» **Activity**: Please print exactly the lines running from the one that contains "formula, space group, functional, calculated" to the end of the data, with both lines included.

» **Recorded data**:

DFT results

formula, space group, functional, calculated Eg [eV]
Pt₃Ti₃Ge₂Si, I4̄m2, WC, 0.89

» **Task answer**:
formula, space group, functional, calculated Eg [eV]
Pt₃Ti₃Ge₂Si, I4̄m2, WC, 0.89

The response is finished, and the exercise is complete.